WHAT THIS TASK INVOLVES -
Lift out each line of the data that holds "ideal".

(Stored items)
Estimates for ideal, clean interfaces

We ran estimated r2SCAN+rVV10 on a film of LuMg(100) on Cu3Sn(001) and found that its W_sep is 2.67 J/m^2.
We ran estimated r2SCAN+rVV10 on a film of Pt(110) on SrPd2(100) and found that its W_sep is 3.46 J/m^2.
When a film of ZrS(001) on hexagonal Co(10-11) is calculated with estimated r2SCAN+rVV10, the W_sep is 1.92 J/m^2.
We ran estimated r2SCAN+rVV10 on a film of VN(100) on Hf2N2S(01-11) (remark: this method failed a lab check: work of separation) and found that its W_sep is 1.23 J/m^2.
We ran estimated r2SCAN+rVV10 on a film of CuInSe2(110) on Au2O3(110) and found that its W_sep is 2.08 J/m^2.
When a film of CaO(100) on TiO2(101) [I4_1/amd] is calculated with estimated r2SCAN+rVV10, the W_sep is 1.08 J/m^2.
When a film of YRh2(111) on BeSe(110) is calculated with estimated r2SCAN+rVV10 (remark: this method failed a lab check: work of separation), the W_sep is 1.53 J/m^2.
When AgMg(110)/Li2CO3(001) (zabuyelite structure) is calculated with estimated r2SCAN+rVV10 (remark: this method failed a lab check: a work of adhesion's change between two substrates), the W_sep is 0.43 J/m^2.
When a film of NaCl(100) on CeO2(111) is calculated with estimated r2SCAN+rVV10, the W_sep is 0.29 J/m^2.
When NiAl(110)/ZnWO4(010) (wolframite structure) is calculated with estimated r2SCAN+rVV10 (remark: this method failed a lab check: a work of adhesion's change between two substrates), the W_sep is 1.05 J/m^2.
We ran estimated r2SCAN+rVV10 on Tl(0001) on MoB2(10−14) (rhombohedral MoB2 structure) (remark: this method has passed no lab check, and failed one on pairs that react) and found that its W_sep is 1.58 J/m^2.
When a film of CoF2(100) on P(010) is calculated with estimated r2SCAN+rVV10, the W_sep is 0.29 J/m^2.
--
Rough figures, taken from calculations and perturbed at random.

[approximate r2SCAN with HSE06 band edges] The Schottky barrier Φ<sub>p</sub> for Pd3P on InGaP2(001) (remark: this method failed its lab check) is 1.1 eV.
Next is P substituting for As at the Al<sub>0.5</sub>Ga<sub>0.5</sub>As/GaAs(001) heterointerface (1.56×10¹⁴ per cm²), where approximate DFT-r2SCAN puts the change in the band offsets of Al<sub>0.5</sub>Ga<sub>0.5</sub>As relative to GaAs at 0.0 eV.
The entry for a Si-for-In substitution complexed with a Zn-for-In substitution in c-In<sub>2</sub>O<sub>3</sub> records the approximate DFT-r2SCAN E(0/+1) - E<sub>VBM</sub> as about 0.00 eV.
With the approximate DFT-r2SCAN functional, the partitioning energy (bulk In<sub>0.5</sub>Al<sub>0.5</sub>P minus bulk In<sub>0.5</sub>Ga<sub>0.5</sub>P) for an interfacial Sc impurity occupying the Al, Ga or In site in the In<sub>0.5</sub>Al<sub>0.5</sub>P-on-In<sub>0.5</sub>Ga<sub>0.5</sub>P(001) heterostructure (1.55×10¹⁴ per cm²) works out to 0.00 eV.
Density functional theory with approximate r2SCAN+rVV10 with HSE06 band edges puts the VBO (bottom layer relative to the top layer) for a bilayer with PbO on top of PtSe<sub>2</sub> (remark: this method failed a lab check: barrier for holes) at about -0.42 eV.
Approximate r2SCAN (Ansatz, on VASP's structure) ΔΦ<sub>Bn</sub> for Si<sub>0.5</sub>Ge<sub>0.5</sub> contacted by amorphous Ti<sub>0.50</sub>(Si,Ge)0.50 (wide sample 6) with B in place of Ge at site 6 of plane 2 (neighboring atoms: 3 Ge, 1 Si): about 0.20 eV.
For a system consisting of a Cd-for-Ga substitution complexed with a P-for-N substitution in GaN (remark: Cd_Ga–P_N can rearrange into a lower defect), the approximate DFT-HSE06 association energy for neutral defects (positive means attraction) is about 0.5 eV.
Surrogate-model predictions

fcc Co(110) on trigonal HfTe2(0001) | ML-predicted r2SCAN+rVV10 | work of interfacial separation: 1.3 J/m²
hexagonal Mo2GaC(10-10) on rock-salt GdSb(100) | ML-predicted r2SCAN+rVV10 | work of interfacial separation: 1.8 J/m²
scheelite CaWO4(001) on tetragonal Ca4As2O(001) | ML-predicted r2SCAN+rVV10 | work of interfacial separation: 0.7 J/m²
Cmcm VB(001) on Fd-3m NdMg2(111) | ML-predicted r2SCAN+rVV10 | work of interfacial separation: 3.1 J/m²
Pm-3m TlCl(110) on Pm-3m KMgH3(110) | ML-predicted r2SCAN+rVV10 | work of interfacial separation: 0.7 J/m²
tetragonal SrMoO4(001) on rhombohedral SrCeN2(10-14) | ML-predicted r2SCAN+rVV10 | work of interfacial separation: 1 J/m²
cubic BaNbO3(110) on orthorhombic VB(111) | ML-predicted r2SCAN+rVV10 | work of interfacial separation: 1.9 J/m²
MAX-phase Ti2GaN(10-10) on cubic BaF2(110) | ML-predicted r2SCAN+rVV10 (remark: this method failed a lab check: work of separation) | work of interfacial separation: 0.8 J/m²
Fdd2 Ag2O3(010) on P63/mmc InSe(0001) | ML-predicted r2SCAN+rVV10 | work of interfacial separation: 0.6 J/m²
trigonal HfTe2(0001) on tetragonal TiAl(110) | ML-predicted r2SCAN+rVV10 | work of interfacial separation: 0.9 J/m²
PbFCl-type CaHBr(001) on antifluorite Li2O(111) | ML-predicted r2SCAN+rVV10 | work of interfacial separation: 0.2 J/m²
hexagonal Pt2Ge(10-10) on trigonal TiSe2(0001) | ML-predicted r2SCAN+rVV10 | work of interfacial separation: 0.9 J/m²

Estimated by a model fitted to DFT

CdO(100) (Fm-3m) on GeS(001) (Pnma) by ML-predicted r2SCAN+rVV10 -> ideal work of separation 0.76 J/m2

YOUR SOLUTION -
Estimates for ideal, clean interfaces
CdO(100) (Fm-3m) on GeS(001) (Pnma) by ML-predicted r2SCAN+rVV10 -> ideal work of separation 0.76 J/m2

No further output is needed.